*Exercise brief*.
However many lines the data holds, transcribe them all exactly.

*Given information*.
##############################

Calculated properties

| Crystal | Symmetry | Method | Remark | ΔH_mix relative to TiMo3Fe8 (P3m1) and TiW3Fe8 (P3m1) [meV per atom] |
|---|---|---|---|---|
| TiMo2WFe8 | P3m1 | PBEsol | doubtful: it includes the strain energy of another functional's geometry | -0.274 |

##############################

*Task output*.
Calculated properties

| Crystal | Symmetry | Method | Remark | ΔH_mix relative to TiMo3Fe8 (P3m1) and TiW3Fe8 (P3m1) [meV per atom] |
|---|---|---|---|---|
| TiMo2WFe8 | P3m1 | PBEsol | doubtful: it includes the strain energy of another functional's geometry | -0.274 |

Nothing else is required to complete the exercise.